◆ Work item
Check each line below for the word "added". Then give only how many lines have it.

◆ The data
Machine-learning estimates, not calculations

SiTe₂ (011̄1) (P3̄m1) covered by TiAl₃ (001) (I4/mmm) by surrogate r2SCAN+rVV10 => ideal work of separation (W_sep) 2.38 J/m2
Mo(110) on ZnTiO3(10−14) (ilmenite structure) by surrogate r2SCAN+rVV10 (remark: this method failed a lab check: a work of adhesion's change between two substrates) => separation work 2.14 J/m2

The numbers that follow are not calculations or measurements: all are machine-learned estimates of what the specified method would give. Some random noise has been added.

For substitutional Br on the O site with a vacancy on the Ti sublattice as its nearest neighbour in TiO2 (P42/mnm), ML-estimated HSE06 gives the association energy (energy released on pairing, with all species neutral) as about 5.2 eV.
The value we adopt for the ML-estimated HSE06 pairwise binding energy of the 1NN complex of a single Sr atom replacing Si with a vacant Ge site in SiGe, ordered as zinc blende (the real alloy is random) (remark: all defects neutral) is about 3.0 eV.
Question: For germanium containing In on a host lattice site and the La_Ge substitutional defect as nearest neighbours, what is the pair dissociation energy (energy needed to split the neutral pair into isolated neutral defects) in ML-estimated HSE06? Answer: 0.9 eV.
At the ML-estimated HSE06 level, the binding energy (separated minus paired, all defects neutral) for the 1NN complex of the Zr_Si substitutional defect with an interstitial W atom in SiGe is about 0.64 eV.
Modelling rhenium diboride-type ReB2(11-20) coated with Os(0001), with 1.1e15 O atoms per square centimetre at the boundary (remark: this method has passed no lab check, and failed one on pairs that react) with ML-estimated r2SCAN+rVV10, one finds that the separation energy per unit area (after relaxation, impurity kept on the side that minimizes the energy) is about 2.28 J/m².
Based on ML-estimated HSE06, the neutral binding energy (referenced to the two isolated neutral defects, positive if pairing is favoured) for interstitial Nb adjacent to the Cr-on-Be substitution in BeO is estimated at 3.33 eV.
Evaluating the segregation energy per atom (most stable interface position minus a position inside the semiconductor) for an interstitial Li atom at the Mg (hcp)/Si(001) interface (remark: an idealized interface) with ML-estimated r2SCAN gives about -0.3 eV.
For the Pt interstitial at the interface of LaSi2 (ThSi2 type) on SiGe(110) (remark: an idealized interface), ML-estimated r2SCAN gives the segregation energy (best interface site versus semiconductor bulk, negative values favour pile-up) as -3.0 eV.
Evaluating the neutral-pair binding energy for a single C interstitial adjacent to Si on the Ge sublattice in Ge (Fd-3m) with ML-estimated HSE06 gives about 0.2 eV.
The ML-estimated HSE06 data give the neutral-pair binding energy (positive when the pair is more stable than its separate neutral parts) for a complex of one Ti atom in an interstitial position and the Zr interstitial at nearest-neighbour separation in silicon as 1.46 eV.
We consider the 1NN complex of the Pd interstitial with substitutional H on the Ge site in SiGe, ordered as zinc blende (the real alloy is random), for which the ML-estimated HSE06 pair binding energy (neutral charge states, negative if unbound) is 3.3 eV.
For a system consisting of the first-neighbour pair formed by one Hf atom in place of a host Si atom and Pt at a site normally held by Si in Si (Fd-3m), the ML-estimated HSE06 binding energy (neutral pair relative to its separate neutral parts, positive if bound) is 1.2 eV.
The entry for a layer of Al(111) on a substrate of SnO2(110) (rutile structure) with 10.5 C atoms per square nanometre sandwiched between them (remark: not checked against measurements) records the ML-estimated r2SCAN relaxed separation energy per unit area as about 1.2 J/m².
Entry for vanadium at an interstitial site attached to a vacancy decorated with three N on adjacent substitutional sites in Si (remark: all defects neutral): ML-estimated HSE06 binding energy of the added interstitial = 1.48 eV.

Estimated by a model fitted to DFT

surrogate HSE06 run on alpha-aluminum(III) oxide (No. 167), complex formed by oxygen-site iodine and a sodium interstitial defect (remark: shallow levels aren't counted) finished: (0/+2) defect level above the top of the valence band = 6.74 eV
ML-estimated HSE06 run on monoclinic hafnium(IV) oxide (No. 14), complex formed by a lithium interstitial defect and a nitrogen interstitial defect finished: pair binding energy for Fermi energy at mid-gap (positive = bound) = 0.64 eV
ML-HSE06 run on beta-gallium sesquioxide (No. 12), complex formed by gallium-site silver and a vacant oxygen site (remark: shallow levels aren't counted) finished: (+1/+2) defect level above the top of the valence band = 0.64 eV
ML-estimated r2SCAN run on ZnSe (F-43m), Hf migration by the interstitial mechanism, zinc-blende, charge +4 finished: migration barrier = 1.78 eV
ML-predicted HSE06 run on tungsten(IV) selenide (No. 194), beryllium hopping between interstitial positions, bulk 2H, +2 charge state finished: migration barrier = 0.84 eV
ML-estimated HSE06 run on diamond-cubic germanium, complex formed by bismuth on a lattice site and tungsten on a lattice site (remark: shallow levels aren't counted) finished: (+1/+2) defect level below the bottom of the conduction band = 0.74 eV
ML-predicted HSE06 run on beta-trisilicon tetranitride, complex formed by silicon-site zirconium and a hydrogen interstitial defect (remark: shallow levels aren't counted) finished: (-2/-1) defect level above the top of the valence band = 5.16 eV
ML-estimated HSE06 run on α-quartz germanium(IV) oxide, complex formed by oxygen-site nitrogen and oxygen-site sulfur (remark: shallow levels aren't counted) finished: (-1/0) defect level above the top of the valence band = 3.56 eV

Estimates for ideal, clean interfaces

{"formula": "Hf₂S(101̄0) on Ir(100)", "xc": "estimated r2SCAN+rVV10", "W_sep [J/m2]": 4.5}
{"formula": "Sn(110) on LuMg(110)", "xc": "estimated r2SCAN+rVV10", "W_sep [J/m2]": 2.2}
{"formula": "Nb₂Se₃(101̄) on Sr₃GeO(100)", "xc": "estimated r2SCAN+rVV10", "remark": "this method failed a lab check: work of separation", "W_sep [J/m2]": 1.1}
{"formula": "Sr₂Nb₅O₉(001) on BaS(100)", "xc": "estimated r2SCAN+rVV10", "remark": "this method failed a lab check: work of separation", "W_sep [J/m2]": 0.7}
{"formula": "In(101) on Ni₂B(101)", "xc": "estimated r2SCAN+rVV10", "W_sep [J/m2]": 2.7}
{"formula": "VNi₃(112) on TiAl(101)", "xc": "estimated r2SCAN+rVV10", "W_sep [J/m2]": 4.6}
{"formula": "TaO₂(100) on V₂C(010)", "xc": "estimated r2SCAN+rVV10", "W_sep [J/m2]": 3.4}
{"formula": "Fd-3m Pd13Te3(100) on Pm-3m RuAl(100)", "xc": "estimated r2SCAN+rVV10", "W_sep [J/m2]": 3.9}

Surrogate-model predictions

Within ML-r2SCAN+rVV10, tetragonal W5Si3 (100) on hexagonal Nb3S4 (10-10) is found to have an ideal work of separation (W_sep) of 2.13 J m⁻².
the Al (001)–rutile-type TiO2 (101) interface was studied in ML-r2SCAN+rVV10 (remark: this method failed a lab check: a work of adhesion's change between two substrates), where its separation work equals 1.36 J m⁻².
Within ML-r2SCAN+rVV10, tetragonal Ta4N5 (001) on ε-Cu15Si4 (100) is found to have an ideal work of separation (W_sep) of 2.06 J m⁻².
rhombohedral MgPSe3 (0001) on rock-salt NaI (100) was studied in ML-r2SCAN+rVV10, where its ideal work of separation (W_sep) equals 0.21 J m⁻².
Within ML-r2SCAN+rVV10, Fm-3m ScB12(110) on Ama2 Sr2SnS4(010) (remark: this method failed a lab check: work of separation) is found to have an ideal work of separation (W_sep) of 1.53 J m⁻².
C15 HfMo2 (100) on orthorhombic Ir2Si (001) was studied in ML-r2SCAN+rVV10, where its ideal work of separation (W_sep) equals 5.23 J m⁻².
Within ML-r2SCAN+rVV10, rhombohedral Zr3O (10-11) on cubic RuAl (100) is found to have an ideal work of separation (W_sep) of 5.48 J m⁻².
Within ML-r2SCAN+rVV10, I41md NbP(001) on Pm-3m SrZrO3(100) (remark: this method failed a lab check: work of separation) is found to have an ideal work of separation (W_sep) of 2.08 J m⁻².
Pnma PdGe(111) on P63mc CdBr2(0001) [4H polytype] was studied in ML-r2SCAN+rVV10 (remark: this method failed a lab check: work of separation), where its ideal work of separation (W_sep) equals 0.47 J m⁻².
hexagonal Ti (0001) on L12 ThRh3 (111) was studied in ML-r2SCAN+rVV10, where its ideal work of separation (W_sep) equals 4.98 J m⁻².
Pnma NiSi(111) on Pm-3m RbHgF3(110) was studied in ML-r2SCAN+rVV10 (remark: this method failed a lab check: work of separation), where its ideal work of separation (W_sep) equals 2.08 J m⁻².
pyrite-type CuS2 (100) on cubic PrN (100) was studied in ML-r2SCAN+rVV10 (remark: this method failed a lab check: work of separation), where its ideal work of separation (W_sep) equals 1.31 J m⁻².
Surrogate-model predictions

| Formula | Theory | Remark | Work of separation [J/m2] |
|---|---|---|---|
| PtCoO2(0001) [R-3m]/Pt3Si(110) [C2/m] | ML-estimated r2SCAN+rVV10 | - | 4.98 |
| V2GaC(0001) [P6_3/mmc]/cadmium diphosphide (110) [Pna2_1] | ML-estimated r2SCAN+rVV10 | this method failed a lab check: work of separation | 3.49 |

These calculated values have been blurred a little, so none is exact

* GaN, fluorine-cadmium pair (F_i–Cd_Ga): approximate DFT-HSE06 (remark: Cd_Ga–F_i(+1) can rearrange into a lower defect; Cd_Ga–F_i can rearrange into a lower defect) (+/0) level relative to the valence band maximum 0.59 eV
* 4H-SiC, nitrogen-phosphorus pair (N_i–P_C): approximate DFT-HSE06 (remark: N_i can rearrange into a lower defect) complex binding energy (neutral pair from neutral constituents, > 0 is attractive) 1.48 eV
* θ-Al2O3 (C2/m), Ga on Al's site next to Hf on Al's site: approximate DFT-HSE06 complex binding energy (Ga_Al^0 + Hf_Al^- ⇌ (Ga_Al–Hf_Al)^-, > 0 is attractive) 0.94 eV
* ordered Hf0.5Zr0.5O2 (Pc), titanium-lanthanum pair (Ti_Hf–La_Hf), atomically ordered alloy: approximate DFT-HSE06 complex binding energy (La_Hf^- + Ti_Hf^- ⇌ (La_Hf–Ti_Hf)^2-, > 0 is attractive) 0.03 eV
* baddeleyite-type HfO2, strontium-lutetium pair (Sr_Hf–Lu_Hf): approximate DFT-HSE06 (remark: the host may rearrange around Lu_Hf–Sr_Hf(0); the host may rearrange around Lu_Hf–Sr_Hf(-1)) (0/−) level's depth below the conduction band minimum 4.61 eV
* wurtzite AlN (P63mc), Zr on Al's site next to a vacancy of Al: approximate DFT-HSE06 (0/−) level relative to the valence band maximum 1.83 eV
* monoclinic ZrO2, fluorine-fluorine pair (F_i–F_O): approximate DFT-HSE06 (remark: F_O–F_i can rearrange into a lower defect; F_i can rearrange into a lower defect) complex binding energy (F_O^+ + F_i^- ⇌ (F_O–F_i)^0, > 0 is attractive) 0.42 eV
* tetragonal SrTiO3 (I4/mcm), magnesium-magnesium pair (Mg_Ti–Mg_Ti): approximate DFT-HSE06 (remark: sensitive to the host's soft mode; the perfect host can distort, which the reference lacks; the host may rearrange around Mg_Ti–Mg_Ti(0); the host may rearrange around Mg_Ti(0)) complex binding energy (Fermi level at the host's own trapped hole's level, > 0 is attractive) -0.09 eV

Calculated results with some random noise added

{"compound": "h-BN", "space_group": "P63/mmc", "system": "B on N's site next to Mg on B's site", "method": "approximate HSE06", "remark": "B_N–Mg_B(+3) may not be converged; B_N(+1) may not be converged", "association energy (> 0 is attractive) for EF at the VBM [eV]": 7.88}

◆ Written answer
3